[GOAL OF THE EXERCISE] What you return should match the records below exactly.

[Collected data]
First-principles data

BEEF-vdW predicts that the Hf-Ta-W compound Hf2Ta4W7 [R-3m] has a density ρ of 16.66 g/cm³, an energy relative to the most stable decomposition products of 61 meV atom⁻¹ and a DOS(E_F) of 0.70 per eV per atom.
r2SCAN predicts that Zr3Mo2Co2Si2 [R-3m] has a density ρ of 7.07 g/cm³, an energy relative to the most stable decomposition products of 260 meV atom⁻¹, a cohesive energy of the solid of 5.57 eV per atom and a DOS(E_F) of 0.37 per eV per atom.
r2SCAN gives AlSi3N5 [Pm] (nonmagnetic calculation) a density ρ of 3.20 g/cm³ and a cohesive energy of the solid of 5.90 eV per atom.
r2SCAN predicts that GeTaN3 [Cc] has a density ρ of 6.04 g/cm³ and a cohesive energy of the solid of 5.75 eV per atom.
r²SCAN+rVV10 gives VAu5BeSb3 [Pm] a density ρ of 11.87 g/cm³, an energy relative to the most stable decomposition products of 128 meV atom⁻¹, a cohesive energy of the solid of 3.61 eV per atom and a DOS(E_F) of 0.35 per eV per atom.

[EXPECTED ANSWER]
First-principles data

BEEF-vdW predicts that the Hf-Ta-W compound Hf2Ta4W7 [R-3m] has a density ρ of 16.66 g/cm³, an energy relative to the most stable decomposition products of 61 meV atom⁻¹ and a DOS(E_F) of 0.70 per eV per atom.
r2SCAN predicts that Zr3Mo2Co2Si2 [R-3m] has a density ρ of 7.07 g/cm³, an energy relative to the most stable decomposition products of 260 meV atom⁻¹, a cohesive energy of the solid of 5.57 eV per atom and a DOS(E_F) of 0.37 per eV per atom.
r2SCAN gives AlSi3N5 [Pm] (nonmagnetic calculation) a density ρ of 3.20 g/cm³ and a cohesive energy of the solid of 5.90 eV per atom.
r2SCAN predicts that GeTaN3 [Cc] has a density ρ of 6.04 g/cm³ and a cohesive energy of the solid of 5.75 eV per atom.
r²SCAN+rVV10 gives VAu5BeSb3 [Pm] a density ρ of 11.87 g/cm³, an energy relative to the most stable decomposition products of 128 meV atom⁻¹, a cohesive energy of the solid of 3.61 eV per atom and a DOS(E_F) of 0.35 per eV per atom.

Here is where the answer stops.